> **EXERCISE PROMPT**
The lines below that include the word "barrier" are to be reported.

►

formula  symmetry  case  theory  remark  result
lead lutetium tantalate  R3, No. 146  -  ML-DFT (r2SCAN)  -  me* 0.63 m_e
melt-quenched amorphous As7Sb36Te57  -  -  an ML model of a learned potential  -  density 5.97 g/cm3
Ca5O4  I4/m  (101) surface  ML-DFT (r2SCAN)  -  surface formation energy 0.68 J m-2
K2NiV2O7  P-42_1m, No. 113  -  ML-r2SCAN+U and HSE06  -  optical dielectric constant 2.93
AuInMoS4  P2, No. 3  -  ML-G0W0 with spin-orbit coupling  -  estimated energy gap 1.45 eV
CdTe2O2F10  P2_1/c, No. 14  -  ML-DFT (r2SCAN)  -  ε_elec from r2SCAN 2.30
a-SiO2/(Lu,Tc)Ox/a-HfO2 (Lu:Tc = 75:25 in the interlayer)  -  -  ML-DFT (r2SCAN)  a learned potential made the glass; this method failed a lab check; the HfO2 is largely crystalline  ΔVth -0.218 V
CuPd (110)/sinoite-type Si2N2O (010)  -  -  ML-r2SCAN+rVV10  this method failed a lab check  interface separation energy 2.06 J m-2
Ti2NiGa2(100)  P4/mbm, No. 127  -  an ML model of the study of adsorption in HSE06 (starting from r2SCAN+rVV10's structures)  -  ΔE_ads(CO) at the HSE06 level -2.55 eV
ErSi/O-terminated diamond (110) contact  -  -  ML-r2SCAN with HSE06 band edges  this method failed a lab check; 4f levels left out  n-type barrier height 2.61 eV
MnAu6In  P4/mmm, No. 123  Au/Mn site exchange, charge: 0  ML-DFT (r2SCAN)  -  energy required to interchange two atoms on nearby lattice sites 0.03 eV
amorphous Si85Mg15 oxynitride with 10% N  -  -  ML-DFT (r2SCAN)  a learned potential made the glass  per-atom formation energy -2.68 eV atom⁻¹
crystalline TiMoN2/HfO2  -  -  ML-DFT (r2SCAN)  a learned potential made the glass; this method failed a lab check  effective work function of the metal on the dielectric 3.82 eV
Ba3Al2Se6  C2/m, No. 12  -  ML-r2SCAN+rVV10  without LO-TO splitting  highest optical phonon frequency at Γ 429 cm-1
dimolybdenum nitride  C2/m, No. 12  -  ML-r2SCAN+rVV10  -  bulk modulus B 320 GPa
Fe7Co3  Cmmm, No. 65  -  ML-DFT-PBEsol  -  intrinsic resistivity at 300 K 3.86 micro-ohm cm
Im-3m Fe(111) on P21/m PbTi3O7(001)  -  -  ML-r2SCAN+rVV10 with HSE06 band edges  this method failed a lab check  n-type barrier height 0.72 eV
InxGa1−xAs (x = 0.5625)/In0.125Ga0.875As0.625Sb0.375 heterostructure grown on GaSb(001)  -  -  ML-HSE06 with spin–orbit coupling  this method failed a lab check  VBO (In0.5625Ga0.4375As relative to In0.125Ga0.875As0.625Sb0.375) -0.28 eV
amorphous Ge16Te60S24  -  -  ML-r2SCAN+rVV10  a learned potential made the glass  energy of formation ΔEf -0.02 eV atom⁻¹
NaVTeO6  P-31c, No. 163  -  ML-hybrid DFT (HSE06)  -  estimated energy gap 2.99 eV
GdMn4N3  P6_3/mmc, No. 194  neutral N-site vacancy, N-rich conditions  ML-DFT (r2SCAN)  -  energy of formation 1.94 eV
Mo (110)/1L BiOCl junction  -  -  ML-r2SCAN+rVV10 with HSE06 band edges  this method failed a lab check  n-type barrier height -0.43 eV
CsNpTl7BrCl11  P-1  -  ML-r2SCAN+rVV10  -  effective hole mass 2.47 m_e
Y9Ti4  I4/m, No. 87  -  ML-DFT (r2SCAN)  -  intrinsic resistivity at 300 K 204 micro-ohm cm
Ni (001)/wurtzite-type ZnO (10−10)  -  -  ML-r2SCAN+rVV10  this method failed a lab check  interface separation energy 2.15 J m-2
MnCr2ZrSb6  I41/amd  (001) surface  ML-DFT (r2SCAN)  -  electron work function 4.60 eV
MgB4 (001) [Pnma]/In6WO12 (12-3-1) [R-3]  -  -  ML-r2SCAN+rVV10  this method failed a lab check  work of separation per unit area 2.43 J m-2
Co (0001)/V-ended A15-type V3Si (001)  -  -  ML-r2SCAN+rVV10  this method failed a lab check  interface separation energy 4.34 J m-2
gallium nitride  P6_3mc, No. 186  Eu-for-Ga substitution  ML-r2SCAN with HSE06 band edges  further charges may be stable  (0/-1) defect level above the top of the valence band 2.95 eV
PtZnP6  C2/m, No. 12  -  ML-DFT (r2SCAN)  -  estimated energy gap 0.00 eV
Be0.7P0.3O1.15/GaN interface  -  -  ML-r2SCAN with hybrid band edges  a learned potential made the glass; this method failed a lab check  conduction-band offset ΔEc (barrier for electrons) 3.86 eV
AcInN2  P2_1/c, No. 14  -  ML-DFT (r2SCAN)  -  bulk modulus B 100 GPa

amorphous Si0.7Al0.3O1.85 on 3C-SiC | ML-r2SCAN with hybrid band edges (remark: a learned potential made the glass; this method failed a lab check) | conduction band offset ΔE_c (positive if lower in 3C-SiC): 3.42 eV
a-Hf2Y2O7/silicon gate stack | ML-r2SCAN with hybrid band edges (remark: a learned potential made the glass; this method failed a lab check) | conduction band offset ΔE_c (positive if lower in Si): 1.64 eV
a-Ti0.6Nd0.4O1.8/gallium nitride gate stack | ML-r2SCAN with hybrid band edges (remark: a learned potential made the glass; this method failed a lab check; 4f levels left out) | conduction band offset ΔE_c (positive if lower in GaN): 1.08 eV
a-Zr0.8Ho0.2O1.9/silicon gate stack | ML-r2SCAN with hybrid band edges (remark: a learned potential made the glass; this method failed a lab check; 4f levels left out) | conduction band offset ΔE_c (positive if lower in Si): 1.24 eV
a-Hf0.9Ga0.1O1.67N0.19/4H-SiC gate stack | ML-r2SCAN with hybrid band edges (remark: a learned potential made the glass; this method failed a lab check) | conduction band offset ΔE_c (positive if lower in 4H-SiC): 0.62 eV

◄

> **RESPONSE TO THE TASK**
ErSi/O-terminated diamond (110) contact  -  -  ML-r2SCAN with HSE06 band edges  this method failed a lab check; 4f levels left out  n-type barrier height 2.61 eV
Im-3m Fe(111) on P21/m PbTi3O7(001)  -  -  ML-r2SCAN+rVV10 with HSE06 band edges  this method failed a lab check  n-type barrier height 0.72 eV
Mo (110)/1L BiOCl junction  -  -  ML-r2SCAN+rVV10 with HSE06 band edges  this method failed a lab check  n-type barrier height -0.43 eV
Be0.7P0.3O1.15/GaN interface  -  -  ML-r2SCAN with hybrid band edges  a learned potential made the glass; this method failed a lab check  conduction-band offset ΔEc (barrier for electrons) 3.86 eV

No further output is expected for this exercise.